* **Your assignment**
Every record here needs to be duplicated exactly.

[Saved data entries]

First-principles data

rMS-RPBEl run on SrCa4Mg, (110) film, approximately 8 Å thick, indexed in the ordered unit cell, with Ba on the outermost Ca sites finished: density of states N(E) averaged over approximately EF ± 0.2 eV = 1.381 states/eV per atom
HISS+SOC run on CaPtAl, (100) film, thickness ≈ 7 Å, Si substituted for the outermost Al finished: density of states N(E) averaged over approximately EF ± 0.2 eV = 0.274 states/eV per atom
r2SCAN meta-GGA run on Sc5SiTe4(100) surface (No. 87), slab thickness = 4.5 Å finished: density of states N(E) averaged over approximately EF ± 0.2 eV = 0.678 states/eV per atom
BEEF-vdW run on Ti4GaAlN2 (No. 187) finished: density of states N(E) averaged over approximately EF ± 0.2 eV = 0.453 states/eV per atom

{"formula": "barium calcium silicide BaCaSi", "sg": "Pnma", "xc": "HSE", "ΔEf [eV/atom]": -0.47}
{"formula": "GeAs₄Te₇", "sg": "P-3m1", "xc": "r2SCAN+D4", "ΔEf [eV/atom]": 0.01}
{"formula": "AlYCO", "sg": "R-3m", "case": "(01-15) face", "xc": "r²SCAN", "E_surf [J/m²]": 1.43}
{"formula": "MnOs intermetallic", "sg": "Pm-3m", "case": "double counting: fixed, bands: r2scan, kelvin: 600", "xc": "r2SCAN+DMFT at 600 K with a fixed double counting", "relative DMFT spectral weight of the magnetic ions at the poorer gap edge (taken as 0 for no gap or a gap set by a wide band) [%]": 0.00}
Calculated properties

Q: What does r2SCAN meta-GGA give for an O atom (bonded to 2 In and 1 Ga; to 2 In and 2 Ga without the defect; 2.81 Å from the defect) at an O vacancy (charge +2; the missing O was bonded to 1 In, 1 Ga and 1 Zn; nearest metals In at 2.4 Å, Zn at 2.5 Å, Ga at 3.0 Å, Ga at 3.4 Å and Zn at 3.8 Å) in amorphous InGaZnO4 with a low mass density of 4.75 g cm⁻³ (remark: not checked against measurements; a learned potential made the glass; includes a lasting rearrangement of the glass; without the cell's charged background, about 0.2 eV higher per unit of positive charge; with the core hole its sign may differ)?
A: The initial-state O 1s core-level binding energy shift relative to the O average in the defect-free film is -0.07 eV and the ΔE_B(O 1s, initial state) with respect to the same site in the defect-free cell is -0.42 eV.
DFT results

Crystal; Space group; Functional; Result
EuP₄SrTh₂; I-4m2; r2SCAN; volume 27 Å³/atom
S₆ScTlZr; C2/c; HSE06; theoretical band gap 1.9 eV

* **Answer to the problem**
First-principles data

rMS-RPBEl run on SrCa4Mg, (110) film, approximately 8 Å thick, indexed in the ordered unit cell, with Ba on the outermost Ca sites finished: density of states N(E) averaged over approximately EF ± 0.2 eV = 1.381 states/eV per atom
HISS+SOC run on CaPtAl, (100) film, thickness ≈ 7 Å, Si substituted for the outermost Al finished: density of states N(E) averaged over approximately EF ± 0.2 eV = 0.274 states/eV per atom
r2SCAN meta-GGA run on Sc5SiTe4(100) surface (No. 87), slab thickness = 4.5 Å finished: density of states N(E) averaged over approximately EF ± 0.2 eV = 0.678 states/eV per atom
BEEF-vdW run on Ti4GaAlN2 (No. 187) finished: density of states N(E) averaged over approximately EF ± 0.2 eV = 0.453 states/eV per atom

{"formula": "barium calcium silicide BaCaSi", "sg": "Pnma", "xc": "HSE", "ΔEf [eV/atom]": -0.47}
{"formula": "GeAs₄Te₇", "sg": "P-3m1", "xc": "r2SCAN+D4", "ΔEf [eV/atom]": 0.01}
{"formula": "AlYCO", "sg": "R-3m", "case": "(01-15) face", "xc": "r²SCAN", "E_surf [J/m²]": 1.43}
{"formula": "MnOs intermetallic", "sg": "Pm-3m", "case": "double counting: fixed, bands: r2scan, kelvin: 600", "xc": "r2SCAN+DMFT at 600 K with a fixed double counting", "relative DMFT spectral weight of the magnetic ions at the poorer gap edge (taken as 0 for no gap or a gap set by a wide band) [%]": 0.00}
Calculated properties

Q: What does r2SCAN meta-GGA give for an O atom (bonded to 2 In and 1 Ga; to 2 In and 2 Ga without the defect; 2.81 Å from the defect) at an O vacancy (charge +2; the missing O was bonded to 1 In, 1 Ga and 1 Zn; nearest metals In at 2.4 Å, Zn at 2.5 Å, Ga at 3.0 Å, Ga at 3.4 Å and Zn at 3.8 Å) in amorphous InGaZnO4 with a low mass density of 4.75 g cm⁻³ (remark: not checked against measurements; a learned potential made the glass; includes a lasting rearrangement of the glass; without the cell's charged background, about 0.2 eV higher per unit of positive charge; with the core hole its sign may differ)?
A: The initial-state O 1s core-level binding energy shift relative to the O average in the defect-free film is -0.07 eV and the ΔE_B(O 1s, initial state) with respect to the same site in the defect-free cell is -0.42 eV.
DFT results

Crystal; Space group; Functional; Result
EuP₄SrTh₂; I-4m2; r2SCAN; volume 27 Å³/atom
S₆ScTlZr; C2/c; HSE06; theoretical band gap 1.9 eV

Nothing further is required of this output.